Task details: In the listing beneath this line, copy exactly the lines starting with the one containing "Cd -6.086 8.341 3.394" and going on through the one containing "Se -8.191 9.44 9.118".

Data:
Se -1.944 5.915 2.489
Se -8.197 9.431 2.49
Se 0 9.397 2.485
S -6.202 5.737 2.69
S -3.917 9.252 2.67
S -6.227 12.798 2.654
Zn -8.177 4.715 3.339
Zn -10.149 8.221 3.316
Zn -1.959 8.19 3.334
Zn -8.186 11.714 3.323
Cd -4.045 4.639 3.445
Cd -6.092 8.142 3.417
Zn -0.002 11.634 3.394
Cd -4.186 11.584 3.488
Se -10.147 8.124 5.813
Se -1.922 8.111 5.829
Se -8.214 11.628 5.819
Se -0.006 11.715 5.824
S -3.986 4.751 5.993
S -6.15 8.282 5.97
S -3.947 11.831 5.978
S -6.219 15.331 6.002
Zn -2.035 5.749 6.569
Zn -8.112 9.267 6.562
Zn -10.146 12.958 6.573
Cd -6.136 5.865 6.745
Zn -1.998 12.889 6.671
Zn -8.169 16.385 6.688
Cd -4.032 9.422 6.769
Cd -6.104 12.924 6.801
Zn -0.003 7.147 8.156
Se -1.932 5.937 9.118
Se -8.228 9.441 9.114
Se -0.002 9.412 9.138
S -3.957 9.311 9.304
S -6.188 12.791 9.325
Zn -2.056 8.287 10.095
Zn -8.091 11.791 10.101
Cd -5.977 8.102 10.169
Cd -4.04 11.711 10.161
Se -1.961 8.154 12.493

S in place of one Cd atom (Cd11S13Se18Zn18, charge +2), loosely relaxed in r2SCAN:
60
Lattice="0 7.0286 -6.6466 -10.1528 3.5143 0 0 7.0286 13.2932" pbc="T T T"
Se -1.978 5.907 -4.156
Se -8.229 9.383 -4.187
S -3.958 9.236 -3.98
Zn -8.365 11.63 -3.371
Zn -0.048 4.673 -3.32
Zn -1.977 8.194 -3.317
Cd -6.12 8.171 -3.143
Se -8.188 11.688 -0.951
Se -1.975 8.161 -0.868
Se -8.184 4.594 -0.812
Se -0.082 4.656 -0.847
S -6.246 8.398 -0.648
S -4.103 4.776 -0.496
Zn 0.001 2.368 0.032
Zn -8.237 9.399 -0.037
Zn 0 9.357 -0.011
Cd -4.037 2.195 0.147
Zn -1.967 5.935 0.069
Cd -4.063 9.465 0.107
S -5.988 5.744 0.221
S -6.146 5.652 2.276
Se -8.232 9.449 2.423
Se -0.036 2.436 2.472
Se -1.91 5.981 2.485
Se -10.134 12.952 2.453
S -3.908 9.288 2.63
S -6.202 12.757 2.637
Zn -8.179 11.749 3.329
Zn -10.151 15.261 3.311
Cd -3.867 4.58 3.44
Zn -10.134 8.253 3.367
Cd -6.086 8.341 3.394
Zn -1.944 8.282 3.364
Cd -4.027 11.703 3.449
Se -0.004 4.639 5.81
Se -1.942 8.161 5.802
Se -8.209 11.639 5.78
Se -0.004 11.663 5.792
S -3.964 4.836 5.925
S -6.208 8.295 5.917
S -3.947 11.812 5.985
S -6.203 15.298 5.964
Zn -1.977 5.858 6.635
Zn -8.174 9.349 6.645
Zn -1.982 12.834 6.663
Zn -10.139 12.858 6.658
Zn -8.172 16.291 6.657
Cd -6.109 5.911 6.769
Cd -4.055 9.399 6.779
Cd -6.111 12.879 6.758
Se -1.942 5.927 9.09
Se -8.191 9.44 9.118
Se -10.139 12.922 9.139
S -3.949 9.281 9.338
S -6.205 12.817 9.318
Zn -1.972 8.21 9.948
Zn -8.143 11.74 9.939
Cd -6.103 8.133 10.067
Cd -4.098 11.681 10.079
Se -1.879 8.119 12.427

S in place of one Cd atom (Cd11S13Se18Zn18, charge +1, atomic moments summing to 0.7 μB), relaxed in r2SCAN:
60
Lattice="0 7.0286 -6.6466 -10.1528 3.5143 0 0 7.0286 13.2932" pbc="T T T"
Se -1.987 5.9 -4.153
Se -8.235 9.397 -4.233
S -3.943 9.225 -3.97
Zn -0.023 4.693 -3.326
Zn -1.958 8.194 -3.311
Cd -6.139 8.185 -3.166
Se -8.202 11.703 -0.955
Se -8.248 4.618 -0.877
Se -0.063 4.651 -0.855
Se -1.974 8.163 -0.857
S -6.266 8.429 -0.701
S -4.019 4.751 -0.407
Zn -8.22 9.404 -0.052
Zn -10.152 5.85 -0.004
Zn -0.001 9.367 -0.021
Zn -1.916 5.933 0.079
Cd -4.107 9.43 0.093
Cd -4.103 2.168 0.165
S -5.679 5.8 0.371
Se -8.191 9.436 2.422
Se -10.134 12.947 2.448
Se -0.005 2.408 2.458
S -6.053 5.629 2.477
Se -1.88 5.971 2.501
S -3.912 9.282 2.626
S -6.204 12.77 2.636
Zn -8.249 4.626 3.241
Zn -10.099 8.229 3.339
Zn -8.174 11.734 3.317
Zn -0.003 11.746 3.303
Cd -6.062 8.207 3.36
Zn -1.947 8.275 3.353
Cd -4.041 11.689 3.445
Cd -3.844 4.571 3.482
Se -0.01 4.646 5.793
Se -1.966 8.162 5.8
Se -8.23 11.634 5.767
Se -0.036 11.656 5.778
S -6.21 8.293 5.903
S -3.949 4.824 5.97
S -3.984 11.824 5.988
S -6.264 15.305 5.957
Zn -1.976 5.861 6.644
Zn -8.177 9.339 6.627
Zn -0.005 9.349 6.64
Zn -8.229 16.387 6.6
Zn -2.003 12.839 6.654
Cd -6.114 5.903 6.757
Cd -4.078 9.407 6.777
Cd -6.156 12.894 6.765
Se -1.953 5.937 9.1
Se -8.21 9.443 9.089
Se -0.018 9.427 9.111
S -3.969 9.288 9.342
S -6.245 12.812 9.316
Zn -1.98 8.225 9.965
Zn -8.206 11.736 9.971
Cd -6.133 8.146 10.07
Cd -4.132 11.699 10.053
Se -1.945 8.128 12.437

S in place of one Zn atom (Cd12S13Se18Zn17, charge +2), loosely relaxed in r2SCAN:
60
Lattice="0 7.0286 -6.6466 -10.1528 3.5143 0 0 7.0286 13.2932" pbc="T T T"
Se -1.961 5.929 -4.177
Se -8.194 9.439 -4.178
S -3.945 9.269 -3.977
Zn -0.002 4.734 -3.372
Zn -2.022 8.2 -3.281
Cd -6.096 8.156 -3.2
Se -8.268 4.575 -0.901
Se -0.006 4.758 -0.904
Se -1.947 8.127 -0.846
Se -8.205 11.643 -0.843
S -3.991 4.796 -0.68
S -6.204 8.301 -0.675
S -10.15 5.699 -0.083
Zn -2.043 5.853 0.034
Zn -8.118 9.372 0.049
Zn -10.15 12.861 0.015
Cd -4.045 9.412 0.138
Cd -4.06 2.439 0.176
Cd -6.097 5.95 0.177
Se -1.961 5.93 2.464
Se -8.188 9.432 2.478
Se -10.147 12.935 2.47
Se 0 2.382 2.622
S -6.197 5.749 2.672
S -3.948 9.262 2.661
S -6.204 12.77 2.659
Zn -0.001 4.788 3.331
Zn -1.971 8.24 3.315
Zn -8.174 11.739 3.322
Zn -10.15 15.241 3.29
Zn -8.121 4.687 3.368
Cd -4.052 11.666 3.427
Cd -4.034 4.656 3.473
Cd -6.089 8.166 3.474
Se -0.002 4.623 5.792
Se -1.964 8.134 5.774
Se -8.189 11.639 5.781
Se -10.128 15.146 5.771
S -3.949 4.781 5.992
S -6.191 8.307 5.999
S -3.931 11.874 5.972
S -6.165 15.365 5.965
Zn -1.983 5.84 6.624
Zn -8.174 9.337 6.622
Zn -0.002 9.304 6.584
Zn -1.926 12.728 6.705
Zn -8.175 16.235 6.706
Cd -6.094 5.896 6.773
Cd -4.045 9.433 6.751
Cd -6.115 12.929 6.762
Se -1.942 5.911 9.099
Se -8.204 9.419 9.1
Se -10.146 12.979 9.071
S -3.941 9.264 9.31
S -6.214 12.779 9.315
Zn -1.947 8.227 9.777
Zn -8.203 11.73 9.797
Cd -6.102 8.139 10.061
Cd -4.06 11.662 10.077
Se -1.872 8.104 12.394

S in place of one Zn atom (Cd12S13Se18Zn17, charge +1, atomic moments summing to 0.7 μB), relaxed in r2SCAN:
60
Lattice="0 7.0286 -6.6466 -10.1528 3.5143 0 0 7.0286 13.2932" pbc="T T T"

The answer:
Cd -6.086 8.341 3.394
Zn -1.944 8.282 3.364
Cd -4.027 11.703 3.449
Se -0.004 4.639 5.81
Se -1.942 8.161 5.802
Se -8.209 11.639 5.78
Se -0.004 11.663 5.792
S -3.964 4.836 5.925
S -6.208 8.295 5.917
S -3.947 11.812 5.985
S -6.203 15.298 5.964
Zn -1.977 5.858 6.635
Zn -8.174 9.349 6.645
Zn -1.982 12.834 6.663
Zn -10.139 12.858 6.658
Zn -8.172 16.291 6.657
Cd -6.109 5.911 6.769
Cd -4.055 9.399 6.779
Cd -6.111 12.879 6.758
Se -1.942 5.927 9.09
Se -8.191 9.44 9.118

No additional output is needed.